Among the entries below, only the lines starting at the one with "cyclo[CH(Si)CHCHCHCH] adsorbed on" and ending at the one with "Si(100)-(2×1) with 0.5", both included, are to be printed exactly.

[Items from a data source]
+++
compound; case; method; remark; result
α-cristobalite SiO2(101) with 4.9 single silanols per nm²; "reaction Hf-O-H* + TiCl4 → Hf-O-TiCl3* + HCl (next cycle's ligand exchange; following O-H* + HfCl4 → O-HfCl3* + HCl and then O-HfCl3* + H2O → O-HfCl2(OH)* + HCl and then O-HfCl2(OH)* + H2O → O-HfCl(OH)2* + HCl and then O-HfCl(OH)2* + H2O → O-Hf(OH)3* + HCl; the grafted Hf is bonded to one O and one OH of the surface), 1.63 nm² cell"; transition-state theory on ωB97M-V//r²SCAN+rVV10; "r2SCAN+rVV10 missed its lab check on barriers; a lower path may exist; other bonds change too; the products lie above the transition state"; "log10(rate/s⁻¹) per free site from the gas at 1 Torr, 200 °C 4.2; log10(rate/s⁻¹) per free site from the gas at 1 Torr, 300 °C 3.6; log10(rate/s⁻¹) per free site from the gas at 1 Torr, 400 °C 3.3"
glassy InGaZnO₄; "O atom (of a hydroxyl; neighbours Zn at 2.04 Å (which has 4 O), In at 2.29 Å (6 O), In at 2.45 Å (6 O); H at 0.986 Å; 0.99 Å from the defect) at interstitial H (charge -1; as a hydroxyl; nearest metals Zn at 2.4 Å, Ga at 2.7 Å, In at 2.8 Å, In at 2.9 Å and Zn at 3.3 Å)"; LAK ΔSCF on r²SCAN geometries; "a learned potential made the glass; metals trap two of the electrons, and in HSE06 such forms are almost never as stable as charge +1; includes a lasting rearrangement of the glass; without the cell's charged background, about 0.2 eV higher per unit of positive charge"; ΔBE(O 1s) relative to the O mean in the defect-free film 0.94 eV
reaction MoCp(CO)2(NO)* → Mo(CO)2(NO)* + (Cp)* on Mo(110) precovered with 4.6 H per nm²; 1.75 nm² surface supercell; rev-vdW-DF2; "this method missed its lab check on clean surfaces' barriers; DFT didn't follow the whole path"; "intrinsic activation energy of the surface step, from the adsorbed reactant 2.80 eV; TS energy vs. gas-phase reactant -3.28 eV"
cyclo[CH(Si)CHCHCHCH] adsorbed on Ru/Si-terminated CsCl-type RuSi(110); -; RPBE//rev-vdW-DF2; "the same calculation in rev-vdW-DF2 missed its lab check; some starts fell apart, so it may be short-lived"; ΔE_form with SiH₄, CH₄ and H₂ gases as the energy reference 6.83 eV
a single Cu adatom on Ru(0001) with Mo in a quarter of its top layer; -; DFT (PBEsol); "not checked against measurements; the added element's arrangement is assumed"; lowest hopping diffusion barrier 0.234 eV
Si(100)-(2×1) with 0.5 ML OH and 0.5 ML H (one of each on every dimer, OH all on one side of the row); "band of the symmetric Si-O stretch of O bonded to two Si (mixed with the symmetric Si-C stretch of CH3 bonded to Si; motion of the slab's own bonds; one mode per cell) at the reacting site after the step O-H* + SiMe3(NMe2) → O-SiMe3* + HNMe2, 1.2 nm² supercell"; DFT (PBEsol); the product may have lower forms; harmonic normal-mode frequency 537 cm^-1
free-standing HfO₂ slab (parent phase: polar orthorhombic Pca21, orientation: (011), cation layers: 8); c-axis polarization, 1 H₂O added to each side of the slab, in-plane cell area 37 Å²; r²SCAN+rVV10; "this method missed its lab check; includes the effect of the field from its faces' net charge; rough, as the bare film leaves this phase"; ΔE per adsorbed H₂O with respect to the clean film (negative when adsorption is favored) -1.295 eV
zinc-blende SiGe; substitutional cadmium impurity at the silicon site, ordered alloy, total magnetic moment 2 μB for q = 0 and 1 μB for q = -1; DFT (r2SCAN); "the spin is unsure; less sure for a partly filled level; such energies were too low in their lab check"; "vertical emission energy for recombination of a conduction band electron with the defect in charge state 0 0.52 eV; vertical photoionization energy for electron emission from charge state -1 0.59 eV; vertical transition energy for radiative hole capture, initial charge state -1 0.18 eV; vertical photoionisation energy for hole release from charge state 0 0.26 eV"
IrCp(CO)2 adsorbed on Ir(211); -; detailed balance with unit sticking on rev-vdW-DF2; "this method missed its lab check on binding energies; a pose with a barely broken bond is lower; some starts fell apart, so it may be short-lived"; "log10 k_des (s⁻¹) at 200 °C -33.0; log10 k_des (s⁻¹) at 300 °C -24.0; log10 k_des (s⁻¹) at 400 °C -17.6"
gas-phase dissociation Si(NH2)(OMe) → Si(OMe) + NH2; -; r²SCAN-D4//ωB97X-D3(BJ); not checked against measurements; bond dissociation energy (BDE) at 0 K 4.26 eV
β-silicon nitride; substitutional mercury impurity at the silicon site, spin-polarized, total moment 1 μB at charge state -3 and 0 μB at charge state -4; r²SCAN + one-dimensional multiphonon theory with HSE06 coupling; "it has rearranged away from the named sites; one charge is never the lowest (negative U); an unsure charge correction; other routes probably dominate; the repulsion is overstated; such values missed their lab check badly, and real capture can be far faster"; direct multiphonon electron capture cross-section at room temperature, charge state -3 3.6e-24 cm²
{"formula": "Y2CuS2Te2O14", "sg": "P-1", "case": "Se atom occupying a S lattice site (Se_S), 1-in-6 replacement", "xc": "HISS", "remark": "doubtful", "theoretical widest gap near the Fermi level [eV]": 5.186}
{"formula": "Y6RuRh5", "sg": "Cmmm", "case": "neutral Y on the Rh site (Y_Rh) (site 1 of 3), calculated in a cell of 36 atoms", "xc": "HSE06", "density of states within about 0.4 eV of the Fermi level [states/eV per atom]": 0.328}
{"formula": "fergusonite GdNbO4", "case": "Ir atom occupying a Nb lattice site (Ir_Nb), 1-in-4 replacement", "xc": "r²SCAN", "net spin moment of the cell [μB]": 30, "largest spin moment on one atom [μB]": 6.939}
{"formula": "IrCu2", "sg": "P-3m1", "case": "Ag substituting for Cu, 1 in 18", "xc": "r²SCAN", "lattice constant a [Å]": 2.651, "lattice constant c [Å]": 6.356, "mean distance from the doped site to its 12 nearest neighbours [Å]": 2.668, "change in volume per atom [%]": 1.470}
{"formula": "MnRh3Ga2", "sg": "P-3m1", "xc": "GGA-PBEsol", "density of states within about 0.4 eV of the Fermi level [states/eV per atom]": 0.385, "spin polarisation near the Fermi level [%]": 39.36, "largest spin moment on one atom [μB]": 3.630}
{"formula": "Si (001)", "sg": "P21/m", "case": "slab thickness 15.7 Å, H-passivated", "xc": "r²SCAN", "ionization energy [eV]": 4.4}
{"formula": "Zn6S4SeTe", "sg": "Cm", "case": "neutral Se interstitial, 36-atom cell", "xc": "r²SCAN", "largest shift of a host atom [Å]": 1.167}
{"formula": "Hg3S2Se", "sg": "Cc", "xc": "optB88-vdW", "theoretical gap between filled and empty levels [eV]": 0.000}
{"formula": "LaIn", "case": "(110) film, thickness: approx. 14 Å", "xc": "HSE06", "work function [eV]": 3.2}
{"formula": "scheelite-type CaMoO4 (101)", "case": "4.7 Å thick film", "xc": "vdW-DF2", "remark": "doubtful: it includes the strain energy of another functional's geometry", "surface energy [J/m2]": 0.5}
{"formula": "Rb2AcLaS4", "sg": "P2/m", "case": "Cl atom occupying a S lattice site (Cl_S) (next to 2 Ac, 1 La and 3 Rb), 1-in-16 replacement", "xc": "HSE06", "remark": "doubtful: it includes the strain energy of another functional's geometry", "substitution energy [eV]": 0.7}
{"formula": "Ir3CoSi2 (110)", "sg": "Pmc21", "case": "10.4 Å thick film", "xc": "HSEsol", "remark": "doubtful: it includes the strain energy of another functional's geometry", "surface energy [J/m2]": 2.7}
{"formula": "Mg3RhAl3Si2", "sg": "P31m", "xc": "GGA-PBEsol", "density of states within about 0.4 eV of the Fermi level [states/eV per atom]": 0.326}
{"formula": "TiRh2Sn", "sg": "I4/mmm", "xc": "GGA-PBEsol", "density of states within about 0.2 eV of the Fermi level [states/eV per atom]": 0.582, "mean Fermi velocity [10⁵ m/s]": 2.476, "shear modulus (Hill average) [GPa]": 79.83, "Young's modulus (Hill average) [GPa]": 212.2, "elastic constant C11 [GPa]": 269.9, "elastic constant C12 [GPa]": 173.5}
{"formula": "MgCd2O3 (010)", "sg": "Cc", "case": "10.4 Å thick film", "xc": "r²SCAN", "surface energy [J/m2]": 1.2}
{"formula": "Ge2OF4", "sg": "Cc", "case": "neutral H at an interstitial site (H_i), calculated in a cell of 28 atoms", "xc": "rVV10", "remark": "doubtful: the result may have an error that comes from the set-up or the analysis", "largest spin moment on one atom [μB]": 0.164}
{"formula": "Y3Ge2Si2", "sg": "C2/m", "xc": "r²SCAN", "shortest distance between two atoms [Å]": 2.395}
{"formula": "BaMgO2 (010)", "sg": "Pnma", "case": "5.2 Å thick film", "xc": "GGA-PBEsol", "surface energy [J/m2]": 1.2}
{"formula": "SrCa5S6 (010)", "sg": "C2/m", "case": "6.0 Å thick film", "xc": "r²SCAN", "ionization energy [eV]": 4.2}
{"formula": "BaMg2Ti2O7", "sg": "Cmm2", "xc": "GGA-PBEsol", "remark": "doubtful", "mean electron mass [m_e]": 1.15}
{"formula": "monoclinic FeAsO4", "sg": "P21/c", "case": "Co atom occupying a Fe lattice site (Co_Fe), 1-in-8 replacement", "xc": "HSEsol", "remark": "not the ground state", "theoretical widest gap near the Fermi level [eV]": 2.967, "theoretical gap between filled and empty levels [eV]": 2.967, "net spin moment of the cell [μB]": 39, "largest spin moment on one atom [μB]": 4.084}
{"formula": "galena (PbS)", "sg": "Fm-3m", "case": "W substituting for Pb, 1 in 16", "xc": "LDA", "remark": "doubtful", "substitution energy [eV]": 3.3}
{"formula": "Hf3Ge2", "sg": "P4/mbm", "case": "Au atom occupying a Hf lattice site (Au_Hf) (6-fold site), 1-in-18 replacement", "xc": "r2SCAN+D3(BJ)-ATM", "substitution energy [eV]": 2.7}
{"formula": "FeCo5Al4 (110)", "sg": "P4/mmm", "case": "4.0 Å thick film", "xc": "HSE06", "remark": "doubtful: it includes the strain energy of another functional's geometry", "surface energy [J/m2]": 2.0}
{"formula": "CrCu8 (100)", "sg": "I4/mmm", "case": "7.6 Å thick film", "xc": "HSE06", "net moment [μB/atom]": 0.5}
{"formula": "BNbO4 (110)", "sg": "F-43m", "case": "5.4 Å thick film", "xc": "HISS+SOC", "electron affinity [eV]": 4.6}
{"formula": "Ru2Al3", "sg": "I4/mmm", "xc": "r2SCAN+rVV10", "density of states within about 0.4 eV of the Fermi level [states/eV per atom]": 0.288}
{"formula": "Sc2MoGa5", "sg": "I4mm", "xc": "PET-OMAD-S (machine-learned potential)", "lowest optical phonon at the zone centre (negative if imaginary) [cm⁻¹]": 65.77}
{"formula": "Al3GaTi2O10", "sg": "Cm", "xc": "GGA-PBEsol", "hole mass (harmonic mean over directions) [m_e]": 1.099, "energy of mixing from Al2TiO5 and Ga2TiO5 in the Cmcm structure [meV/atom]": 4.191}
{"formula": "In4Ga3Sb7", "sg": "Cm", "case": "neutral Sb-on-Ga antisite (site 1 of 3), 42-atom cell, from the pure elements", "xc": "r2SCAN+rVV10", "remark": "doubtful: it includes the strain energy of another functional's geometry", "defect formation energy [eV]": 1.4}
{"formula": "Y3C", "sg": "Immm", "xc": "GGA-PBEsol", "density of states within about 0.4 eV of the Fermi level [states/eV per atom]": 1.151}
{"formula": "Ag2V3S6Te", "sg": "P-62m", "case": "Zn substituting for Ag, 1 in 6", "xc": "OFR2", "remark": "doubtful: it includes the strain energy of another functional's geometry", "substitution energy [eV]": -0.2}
+++
**Solution for this exercise:**
cyclo[CH(Si)CHCHCHCH] adsorbed on Ru/Si-terminated CsCl-type RuSi(110); -; RPBE//rev-vdW-DF2; "the same calculation in rev-vdW-DF2 missed its lab check; some starts fell apart, so it may be short-lived"; ΔE_form with SiH₄, CH₄ and H₂ gases as the energy reference 6.83 eV
a single Cu adatom on Ru(0001) with Mo in a quarter of its top layer; -; DFT (PBEsol); "not checked against measurements; the added element's arrangement is assumed"; lowest hopping diffusion barrier 0.234 eV
Si(100)-(2×1) with 0.5 ML OH and 0.5 ML H (one of each on every dimer, OH all on one side of the row); "band of the symmetric Si-O stretch of O bonded to two Si (mixed with the symmetric Si-C stretch of CH3 bonded to Si; motion of the slab's own bonds; one mode per cell) at the reacting site after the step O-H* + SiMe3(NMe2) → O-SiMe3* + HNMe2, 1.2 nm² supercell"; DFT (PBEsol); the product may have lower forms; harmonic normal-mode frequency 537 cm^-1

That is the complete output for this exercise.